▸ Your instructions
Set down, character for character, everything in the records below from the line holding "La 3.209 -9.053 1.85" down to the line holding "La 3.153 -9.119 1.883", and no other line.

▸ Raw data
La -3.059 -6.03 5.86
O 1.376 -12.645 7.296
O 1.233 -5.478 7.508
O -1.494 -5.024 7.457
La -0.056 -15.093 7.676
La 0.025 -7.662 7.743
Sb -0.016 -11.399 7.79
Sb 0.084 -3.863 7.766
O -1.48 -10.065 8.005
O 1.266 -9.88 8.036
O 4.123 -6.172 8.02
O -4.274 -6.111 8.061
O -0.176 -11.942 9.712
O -1.494 -7.423 9.655
La -2.514 -5.357 9.746
La 2.547 -5.332 9.712
O 1.472 -7.426 9.755
La 0.018 -7.62 11.633

O in place of one Sb atom (La18O43Sb5, charge -1), loosely relaxed in r2SCAN:
66
Lattice="5.5898 -3.8094 7.7646 -5.5898 -3.8094 7.7646 0 -7.6188 -7.7646" pbc="T T T"
La 0.032 -7.562 -3.858
Sb 0.004 -3.835 -3.856
La -2.494 -9.897 -2.017
La 2.522 -9.967 -1.896
O -1.456 -7.797 -1.929
O 1.517 -7.833 -1.93
O 0.033 -3.219 -1.928
O -4.124 -8.758 -0.293
O 1.181 -5.373 -0.268
O -1.579 -5.058 -0.267
O 4.039 -9.573 -0.222
Sb -0.027 -11.4 0.004
La 5.427 -11.371 0.007
La 0.039 -7.616 0.004
Sb -0.032 -3.833 -0.001
O -1.579 -10.18 0.268
O 1.18 -9.858 0.27
La 3.147 -9.12 1.835
O 0.038 -12.018 1.929
O -4.16 -11.22 1.917
O -1.451 -7.443 1.945
O 1.521 -7.399 1.929
La 2.517 -5.267 1.897
O -0.084 -4.402 1.949
La -3.08 -9.147 2.038
La -2.501 -5.346 2.014
O 4.087 -11.283 2.088
O -1.414 -10.034 3.539
O 1.39 -9.981 3.519
O -4.164 -6.275 3.601
O 4.212 -6.246 3.61
O -1.416 -2.432 3.599
O 1.366 -2.419 3.576
Sb 0.007 -11.402 3.859
La 0.046 -7.683 3.852
Sb -0.007 -3.807 3.883
O -1.368 -12.808 4.152
O 1.433 -12.767 4.165
O -4.197 -9.06 4.245
O 4.178 -9.018 4.225
O 1.348 -5.213 4.186
O -1.446 -5.147 4.169
O 0.013 -10.67 5.695
La 2.511 -9.902 5.726
O -1.498 -7.758 5.672
O 4.129 -4.079 5.69
La -3.054 -6.057 5.836
La 3.041 -6.118 5.813
O -0.074 -3.211 5.818
La -2.439 -9.923 5.93
O 1.433 -7.831 5.855
O -4.125 -3.942 5.901
O 1.543 -4.949 7.445
O -1.288 -5.312 7.507
O 0.688 -11.45 7.769
La -0.159 -7.656 7.754
O -1.545 -9.466 7.986
O 4.299 -6.112 8.021
O 1.518 -10.371 8.059
O -4.051 -6.475 8.082
O 1.468 -7.485 9.63
La 2.539 -5.369 9.694
La -2.546 -5.309 9.716
O 0.012 -12.19 9.837
O -1.458 -7.35 9.835
La -0.012 -7.611 11.648

O in place of one Sb atom (La18O43Sb5, charge -3), loosely relaxed in r2SCAN:
66
Lattice="5.5898 -3.8094 7.7646 -5.5898 -3.8094 7.7646 0 -7.6188 -7.7646" pbc="T T T"
La -0.023 -7.512 -3.845
Sb -0.03 -3.857 -3.837
La -2.491 -9.968 -2.035
La 2.525 -9.925 -1.893
O -1.474 -7.83 -1.899
O 1.488 -7.804 -1.93
O -0.002 -3.202 -1.907
O -4.124 -9.24 -0.296
O 4.019 -9.514 -0.247
O 1.13 -5.381 -0.238
O -1.602 -5.038 -0.235
Sb -0.016 -11.382 0.012
La 5.432 -11.263 -0.008
La 0.014 -7.617 0.031
Sb -0.06 -3.819 0.014
O -1.561 -10.191 0.262
O 1.186 -9.842 0.278
O -3.56 -7.045 0.402
O 0.059 -12.053 1.917
La 3.209 -9.053 1.85
O 1.54 -7.379 1.919
La 2.477 -5.22 1.902
O -4.199 -11.243 1.96
La -3.159 -9.089 1.984
La -2.546 -5.414 2.008
O -0.157 -4.373 1.97
O 4.068 -11.24 2.054
O -1.375 -7.44 2.079
O -1.467 -10.103 3.37
O 1.445 -10.018 3.426
O -4.241 -6.215 3.637
O 4.158 -6.249 3.628
O 1.459 -2.493 3.565
O -1.266 -2.213 3.599
Sb 0.003 -11.373 3.839
La 0.097 -7.924 3.851
Sb -0.026 -3.756 3.883
O -1.364 -12.782 4.179
O 1.433 -12.749 4.176
O 1.222 -5.256 4.197
O -1.664 -4.822 4.22
O -4.158 -8.984 4.312
O 4.145 -9.024 4.34
O -0.048 -10.43 5.536
O -1.484 -7.7 5.615
O 4.089 -4.066 5.676
La 2.451 -9.969 5.831
La -3.103 -6.073 5.821
La 3.02 -6.119 5.819
O -0.018 -3.183 5.826
La -2.428 -9.904 5.892
O 1.439 -7.838 5.939
O -4.171 -3.991 5.881
O 1.083 -11.662 7.362
O -1.305 -5.283 7.492
O 1.533 -4.958 7.456
La -0.207 -7.557 7.742
O -1.586 -9.357 7.97
O 4.286 -6.092 8.028
O -4.039 -6.516 8.106
O 1.477 -7.489 9.615
La -2.542 -5.254 9.748
La 2.56 -5.343 9.712
O -0.019 -12.18 9.902
O -1.466 -7.316 9.857
La -0.025 -7.678 11.646

O in place of one Sb atom (La18O43Sb5, charge -5), loosely relaxed in r2SCAN:
66
Lattice="5.5898 -3.8094 7.7646 -5.5898 -3.8094 7.7646 0 -7.6188 -7.7646" pbc="T T T"
Sb -0.016 -3.841 -3.851
La 0.074 -7.384 -3.81
O -1.386 -7.796 -2.061
La 2.472 -9.995 -1.894
La -2.583 -9.846 -1.946
O -0.01 -3.19 -1.916
O 1.504 -7.828 -1.844
O -3.514 -8.224 -0.424
O -4.306 -9.441 -0.304
O -1.281 -5.306 -0.256
O 1.405 -5.183 -0.289
O 3.936 -9.6 -0.2
Sb -0.078 -11.384 0.013
La 5.478 -11.297 0.007
La -0.063 -7.643 -0.007
Sb 0.008 -3.839 -0.004
O -1.47 -10.011 0.273
O 1.211 -9.922 0.277
O -0.074 -12.023 1.931
La 3.153 -9.119 1.883
La -3.225 -9.031 1.874
O -1.523 -7.378 1.915
O 1.446 -7.431 1.928
La 2.552 -5.346 1.912
La -2.523 -5.206 1.919
O -4.13 -11.203 1.967
O 0.074 -4.391 1.956
O 4.137 -11.311 2.093
O 1.421 -10.079 3.448
O -1.439 -9.97 3.457
O -1.647 -2.734 3.534
O -4.188 -6.243 3.618
O 4.2 -6.217 3.636
O 1.154 -2.222 3.608
La -0.086 -7.813 3.82
Sb -0.05 -11.366 3.865
Sb -0.026 -3.801 3.89
O 1.316 -12.806 4.162
O -1.492 -12.732 4.179
O -1.208 -5.372 4.181
O 1.581 -4.879 4.25
O -4.183 -9.019 4.304
O 4.136 -8.971 4.31
O 1.407 -7.755 5.646
O -0.025 -10.639 5.654
O -1.503 -7.823 5.749
La -3.034 -6.111 5.818
La 3.008 -6.124 5.807
O -4.108 -4.052 5.754
O 4.14 -4.082 5.786
O -0.136 -3.199 5.821
La 2.38 -9.952 5.926
La -2.39 -9.986 5.956
O -1.454 -5.157 7.494
O 1.447 -5.003 7.466
La -0.047 -7.865 7.807
O 1.607 -9.359 8.004
O -1.534 -9.605 8.053
O 4.091 -6.378 8.081
O -4.223 -6.232 8.052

▸ Result for this task
La 3.209 -9.053 1.85
O 1.54 -7.379 1.919
La 2.477 -5.22 1.902
O -4.199 -11.243 1.96
La -3.159 -9.089 1.984
La -2.546 -5.414 2.008
O -0.157 -4.373 1.97
O 4.068 -11.24 2.054
O -1.375 -7.44 2.079
O -1.467 -10.103 3.37
O 1.445 -10.018 3.426
O -4.241 -6.215 3.637
O 4.158 -6.249 3.628
O 1.459 -2.493 3.565
O -1.266 -2.213 3.599
Sb 0.003 -11.373 3.839
La 0.097 -7.924 3.851
Sb -0.026 -3.756 3.883
O -1.364 -12.782 4.179
O 1.433 -12.749 4.176
O 1.222 -5.256 4.197
O -1.664 -4.822 4.22
O -4.158 -8.984 4.312
O 4.145 -9.024 4.34
O -0.048 -10.43 5.536
O -1.484 -7.7 5.615
O 4.089 -4.066 5.676
La 2.451 -9.969 5.831
La -3.103 -6.073 5.821
La 3.02 -6.119 5.819
O -0.018 -3.183 5.826
La -2.428 -9.904 5.892
O 1.439 -7.838 5.939
O -4.171 -3.991 5.881
O 1.083 -11.662 7.362
O -1.305 -5.283 7.492
O 1.533 -4.958 7.456
La -0.207 -7.557 7.742
O -1.586 -9.357 7.97
O 4.286 -6.092 8.028
O -4.039 -6.516 8.106
O 1.477 -7.489 9.615
La -2.542 -5.254 9.748
La 2.56 -5.343 9.712
O -0.019 -12.18 9.902
O -1.466 -7.316 9.857
La -0.025 -7.678 11.646

O in place of one Sb atom (La18O43Sb5, charge -5), loosely relaxed in r2SCAN:
66
Lattice="5.5898 -3.8094 7.7646 -5.5898 -3.8094 7.7646 0 -7.6188 -7.7646" pbc="T T T"
Sb -0.016 -3.841 -3.851
La 0.074 -7.384 -3.81
O -1.386 -7.796 -2.061
La 2.472 -9.995 -1.894
La -2.583 -9.846 -1.946
O -0.01 -3.19 -1.916
O 1.504 -7.828 -1.844
O -3.514 -8.224 -0.424
O -4.306 -9.441 -0.304
O -1.281 -5.306 -0.256
O 1.405 -5.183 -0.289
O 3.936 -9.6 -0.2
Sb -0.078 -11.384 0.013
La 5.478 -11.297 0.007
La -0.063 -7.643 -0.007
Sb 0.008 -3.839 -0.004
O -1.47 -10.011 0.273
O 1.211 -9.922 0.277
O -0.074 -12.023 1.931
La 3.153 -9.119 1.883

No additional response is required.